How to complete this task:
Only one stretch of the data below is needed. Output the lines from the one with "Q: What does ML-r2SCAN+rVV10" up to and including the one with "Answer: separation work 0.42 J/m2", exactly as they stand.

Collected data
—————

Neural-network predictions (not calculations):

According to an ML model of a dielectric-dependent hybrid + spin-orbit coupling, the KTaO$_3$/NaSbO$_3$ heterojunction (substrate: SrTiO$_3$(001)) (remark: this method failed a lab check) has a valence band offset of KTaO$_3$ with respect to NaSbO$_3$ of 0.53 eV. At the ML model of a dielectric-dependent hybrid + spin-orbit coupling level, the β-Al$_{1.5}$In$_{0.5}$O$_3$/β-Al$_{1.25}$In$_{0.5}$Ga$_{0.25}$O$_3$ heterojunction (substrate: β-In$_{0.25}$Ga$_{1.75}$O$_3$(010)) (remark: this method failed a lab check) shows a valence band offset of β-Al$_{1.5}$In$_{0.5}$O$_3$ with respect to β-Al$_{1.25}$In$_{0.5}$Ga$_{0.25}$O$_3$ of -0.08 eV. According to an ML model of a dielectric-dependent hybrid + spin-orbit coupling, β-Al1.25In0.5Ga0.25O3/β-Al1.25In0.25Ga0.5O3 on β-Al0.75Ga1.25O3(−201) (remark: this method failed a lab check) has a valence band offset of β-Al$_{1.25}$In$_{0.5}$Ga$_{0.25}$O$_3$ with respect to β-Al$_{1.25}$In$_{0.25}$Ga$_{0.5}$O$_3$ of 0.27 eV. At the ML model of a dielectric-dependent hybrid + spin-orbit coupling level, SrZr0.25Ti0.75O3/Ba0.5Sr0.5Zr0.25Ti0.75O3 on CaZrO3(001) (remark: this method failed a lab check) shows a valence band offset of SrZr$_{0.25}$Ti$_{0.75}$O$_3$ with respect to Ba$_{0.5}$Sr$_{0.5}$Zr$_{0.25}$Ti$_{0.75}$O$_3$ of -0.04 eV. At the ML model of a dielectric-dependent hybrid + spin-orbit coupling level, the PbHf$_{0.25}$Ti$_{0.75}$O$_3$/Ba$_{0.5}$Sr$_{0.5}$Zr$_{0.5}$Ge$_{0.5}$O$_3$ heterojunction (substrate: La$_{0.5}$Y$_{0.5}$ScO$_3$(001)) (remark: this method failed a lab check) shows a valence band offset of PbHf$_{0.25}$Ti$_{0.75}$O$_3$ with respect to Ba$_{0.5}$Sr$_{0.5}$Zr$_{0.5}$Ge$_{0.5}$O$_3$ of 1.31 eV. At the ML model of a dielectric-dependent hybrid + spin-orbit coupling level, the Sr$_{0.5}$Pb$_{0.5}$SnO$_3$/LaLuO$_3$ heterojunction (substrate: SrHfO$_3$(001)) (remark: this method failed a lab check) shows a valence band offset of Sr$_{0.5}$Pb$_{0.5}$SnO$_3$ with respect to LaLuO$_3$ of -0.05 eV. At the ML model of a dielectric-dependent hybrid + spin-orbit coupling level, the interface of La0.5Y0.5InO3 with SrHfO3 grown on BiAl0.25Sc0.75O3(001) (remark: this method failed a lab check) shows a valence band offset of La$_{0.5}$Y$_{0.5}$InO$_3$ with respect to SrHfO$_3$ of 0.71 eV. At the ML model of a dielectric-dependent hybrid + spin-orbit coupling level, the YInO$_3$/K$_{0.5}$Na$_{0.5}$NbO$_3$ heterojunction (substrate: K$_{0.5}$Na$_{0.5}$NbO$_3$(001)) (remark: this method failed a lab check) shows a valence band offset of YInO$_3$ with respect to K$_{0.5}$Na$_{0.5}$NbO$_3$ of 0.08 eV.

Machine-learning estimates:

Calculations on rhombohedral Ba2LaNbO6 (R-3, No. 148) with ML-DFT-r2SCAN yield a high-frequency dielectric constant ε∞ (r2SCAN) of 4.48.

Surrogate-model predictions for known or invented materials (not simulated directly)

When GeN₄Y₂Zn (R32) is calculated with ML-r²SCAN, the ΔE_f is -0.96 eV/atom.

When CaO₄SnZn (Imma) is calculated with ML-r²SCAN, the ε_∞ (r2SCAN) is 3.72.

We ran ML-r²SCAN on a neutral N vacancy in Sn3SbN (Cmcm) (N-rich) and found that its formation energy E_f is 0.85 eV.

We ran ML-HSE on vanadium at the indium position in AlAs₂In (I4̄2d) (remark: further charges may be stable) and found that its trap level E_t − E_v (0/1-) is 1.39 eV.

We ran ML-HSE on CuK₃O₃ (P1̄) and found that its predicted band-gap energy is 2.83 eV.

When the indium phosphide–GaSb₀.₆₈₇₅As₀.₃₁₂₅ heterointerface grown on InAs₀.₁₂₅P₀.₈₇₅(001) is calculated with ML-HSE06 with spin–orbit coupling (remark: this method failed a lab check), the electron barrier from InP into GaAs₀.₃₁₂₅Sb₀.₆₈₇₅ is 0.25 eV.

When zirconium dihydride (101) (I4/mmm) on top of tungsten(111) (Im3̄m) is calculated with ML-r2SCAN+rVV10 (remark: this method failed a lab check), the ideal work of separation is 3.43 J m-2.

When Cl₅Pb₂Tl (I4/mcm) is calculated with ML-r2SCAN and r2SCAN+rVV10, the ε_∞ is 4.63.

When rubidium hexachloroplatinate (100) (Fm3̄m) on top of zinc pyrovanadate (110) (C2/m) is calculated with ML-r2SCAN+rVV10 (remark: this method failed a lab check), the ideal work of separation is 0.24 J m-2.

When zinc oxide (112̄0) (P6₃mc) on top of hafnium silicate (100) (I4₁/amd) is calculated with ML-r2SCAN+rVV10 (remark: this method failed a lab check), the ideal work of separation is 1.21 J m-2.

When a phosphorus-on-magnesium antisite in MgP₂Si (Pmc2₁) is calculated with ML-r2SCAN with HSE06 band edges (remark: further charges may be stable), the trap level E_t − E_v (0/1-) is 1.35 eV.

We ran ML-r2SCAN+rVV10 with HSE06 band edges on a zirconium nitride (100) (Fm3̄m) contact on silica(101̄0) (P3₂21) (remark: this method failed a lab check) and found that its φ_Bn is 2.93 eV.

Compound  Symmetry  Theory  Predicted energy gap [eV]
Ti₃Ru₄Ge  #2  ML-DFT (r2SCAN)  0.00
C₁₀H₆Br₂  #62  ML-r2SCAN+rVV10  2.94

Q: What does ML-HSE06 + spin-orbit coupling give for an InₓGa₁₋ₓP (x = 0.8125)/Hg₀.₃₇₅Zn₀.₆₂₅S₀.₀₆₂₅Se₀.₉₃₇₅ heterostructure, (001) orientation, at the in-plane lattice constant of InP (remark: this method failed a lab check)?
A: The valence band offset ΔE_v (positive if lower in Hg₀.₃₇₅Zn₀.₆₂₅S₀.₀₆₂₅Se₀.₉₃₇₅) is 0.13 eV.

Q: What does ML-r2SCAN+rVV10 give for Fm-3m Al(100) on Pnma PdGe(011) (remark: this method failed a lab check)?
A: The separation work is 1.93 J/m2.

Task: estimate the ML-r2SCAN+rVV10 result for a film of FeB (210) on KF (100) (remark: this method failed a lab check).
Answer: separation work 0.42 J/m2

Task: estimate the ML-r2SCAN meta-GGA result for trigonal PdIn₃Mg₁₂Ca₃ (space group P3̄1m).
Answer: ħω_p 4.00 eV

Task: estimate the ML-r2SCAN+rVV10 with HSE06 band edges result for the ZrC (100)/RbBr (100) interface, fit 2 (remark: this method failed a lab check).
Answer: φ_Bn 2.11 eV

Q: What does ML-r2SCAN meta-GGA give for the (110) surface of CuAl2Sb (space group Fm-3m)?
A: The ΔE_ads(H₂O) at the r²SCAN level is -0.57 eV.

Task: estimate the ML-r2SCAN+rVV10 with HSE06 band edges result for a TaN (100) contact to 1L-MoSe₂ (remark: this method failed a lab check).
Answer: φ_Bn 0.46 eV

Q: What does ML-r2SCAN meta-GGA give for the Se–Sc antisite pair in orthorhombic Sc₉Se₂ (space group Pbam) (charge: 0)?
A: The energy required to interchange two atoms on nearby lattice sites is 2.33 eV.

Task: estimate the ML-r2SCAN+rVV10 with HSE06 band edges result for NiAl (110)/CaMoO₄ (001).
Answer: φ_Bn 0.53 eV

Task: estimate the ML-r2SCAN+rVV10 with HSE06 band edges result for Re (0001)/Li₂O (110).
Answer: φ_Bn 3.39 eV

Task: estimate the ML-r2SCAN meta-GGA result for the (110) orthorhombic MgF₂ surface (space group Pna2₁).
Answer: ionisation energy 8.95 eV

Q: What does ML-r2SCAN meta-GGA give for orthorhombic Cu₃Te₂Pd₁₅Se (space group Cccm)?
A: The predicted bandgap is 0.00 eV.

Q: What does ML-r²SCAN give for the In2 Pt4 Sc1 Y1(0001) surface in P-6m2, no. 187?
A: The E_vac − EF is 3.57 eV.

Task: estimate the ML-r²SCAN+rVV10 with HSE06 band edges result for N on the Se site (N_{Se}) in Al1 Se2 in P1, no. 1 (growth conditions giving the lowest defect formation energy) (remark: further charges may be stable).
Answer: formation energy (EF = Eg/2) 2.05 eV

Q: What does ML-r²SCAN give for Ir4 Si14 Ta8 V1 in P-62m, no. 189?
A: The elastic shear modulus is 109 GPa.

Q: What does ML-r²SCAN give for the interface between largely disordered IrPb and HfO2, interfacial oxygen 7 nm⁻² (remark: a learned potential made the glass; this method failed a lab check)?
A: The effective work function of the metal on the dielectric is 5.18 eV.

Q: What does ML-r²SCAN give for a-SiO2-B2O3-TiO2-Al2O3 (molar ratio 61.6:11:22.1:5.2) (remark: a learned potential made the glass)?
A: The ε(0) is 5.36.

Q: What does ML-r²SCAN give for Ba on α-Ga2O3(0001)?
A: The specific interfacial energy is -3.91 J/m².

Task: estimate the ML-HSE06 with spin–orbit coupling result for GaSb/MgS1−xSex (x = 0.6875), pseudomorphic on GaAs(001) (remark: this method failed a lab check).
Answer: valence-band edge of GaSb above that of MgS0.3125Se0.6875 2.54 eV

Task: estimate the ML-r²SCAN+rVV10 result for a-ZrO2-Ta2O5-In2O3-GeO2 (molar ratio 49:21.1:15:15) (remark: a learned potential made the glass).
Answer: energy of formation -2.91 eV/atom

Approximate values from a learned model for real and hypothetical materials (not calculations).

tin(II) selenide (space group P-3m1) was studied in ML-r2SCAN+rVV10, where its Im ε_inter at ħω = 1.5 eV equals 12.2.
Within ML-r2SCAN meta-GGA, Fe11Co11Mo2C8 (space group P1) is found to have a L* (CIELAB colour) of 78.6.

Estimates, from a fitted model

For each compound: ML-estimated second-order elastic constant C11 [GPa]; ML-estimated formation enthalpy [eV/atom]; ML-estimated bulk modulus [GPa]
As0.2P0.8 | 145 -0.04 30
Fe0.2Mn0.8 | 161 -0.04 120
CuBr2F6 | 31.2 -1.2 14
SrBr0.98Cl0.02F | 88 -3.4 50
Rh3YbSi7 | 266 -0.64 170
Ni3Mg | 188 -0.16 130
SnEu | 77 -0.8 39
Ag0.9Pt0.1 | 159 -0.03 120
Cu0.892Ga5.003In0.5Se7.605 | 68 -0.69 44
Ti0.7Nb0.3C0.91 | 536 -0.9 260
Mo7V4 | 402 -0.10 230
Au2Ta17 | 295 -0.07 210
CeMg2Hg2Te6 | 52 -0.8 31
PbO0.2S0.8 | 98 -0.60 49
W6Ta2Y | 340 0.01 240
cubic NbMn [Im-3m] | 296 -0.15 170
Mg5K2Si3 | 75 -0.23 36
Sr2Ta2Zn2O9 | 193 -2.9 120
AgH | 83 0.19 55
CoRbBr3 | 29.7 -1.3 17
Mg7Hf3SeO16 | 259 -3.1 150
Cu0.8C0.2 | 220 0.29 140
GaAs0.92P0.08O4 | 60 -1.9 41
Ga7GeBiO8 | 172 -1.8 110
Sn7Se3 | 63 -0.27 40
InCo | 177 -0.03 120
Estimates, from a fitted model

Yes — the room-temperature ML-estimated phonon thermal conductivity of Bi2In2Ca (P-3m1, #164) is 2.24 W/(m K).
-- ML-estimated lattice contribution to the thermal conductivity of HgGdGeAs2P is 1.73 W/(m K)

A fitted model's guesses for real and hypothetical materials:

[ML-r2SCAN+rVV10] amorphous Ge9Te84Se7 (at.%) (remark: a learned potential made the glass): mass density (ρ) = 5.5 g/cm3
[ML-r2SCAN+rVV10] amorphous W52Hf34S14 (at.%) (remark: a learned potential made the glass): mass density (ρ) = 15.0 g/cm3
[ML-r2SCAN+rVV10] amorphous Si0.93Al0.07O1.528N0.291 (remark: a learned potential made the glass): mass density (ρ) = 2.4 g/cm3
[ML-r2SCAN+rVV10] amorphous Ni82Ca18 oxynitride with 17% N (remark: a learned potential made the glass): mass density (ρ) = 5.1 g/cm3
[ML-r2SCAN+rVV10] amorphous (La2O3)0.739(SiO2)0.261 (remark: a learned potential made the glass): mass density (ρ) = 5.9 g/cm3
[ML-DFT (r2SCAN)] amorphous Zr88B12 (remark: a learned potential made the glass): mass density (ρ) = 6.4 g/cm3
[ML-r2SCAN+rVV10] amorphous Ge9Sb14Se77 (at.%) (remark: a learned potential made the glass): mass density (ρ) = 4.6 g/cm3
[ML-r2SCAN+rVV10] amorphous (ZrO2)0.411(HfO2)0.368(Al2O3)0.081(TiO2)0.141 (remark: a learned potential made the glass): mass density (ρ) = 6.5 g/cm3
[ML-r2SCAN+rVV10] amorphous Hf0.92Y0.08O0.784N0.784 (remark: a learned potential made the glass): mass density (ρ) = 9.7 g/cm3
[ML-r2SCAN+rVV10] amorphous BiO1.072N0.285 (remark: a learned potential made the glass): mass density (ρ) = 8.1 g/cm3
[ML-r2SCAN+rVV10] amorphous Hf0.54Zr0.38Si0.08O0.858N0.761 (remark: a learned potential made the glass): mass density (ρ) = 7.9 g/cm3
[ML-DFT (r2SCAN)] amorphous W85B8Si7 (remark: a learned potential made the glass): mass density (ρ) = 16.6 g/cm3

—————

Response area:
Q: What does ML-r2SCAN+rVV10 give for Fm-3m Al(100) on Pnma PdGe(011) (remark: this method failed a lab check)?
A: The separation work is 1.93 J/m2.

Task: estimate the ML-r2SCAN+rVV10 result for a film of FeB (210) on KF (100) (remark: this method failed a lab check).
Answer: separation work 0.42 J/m2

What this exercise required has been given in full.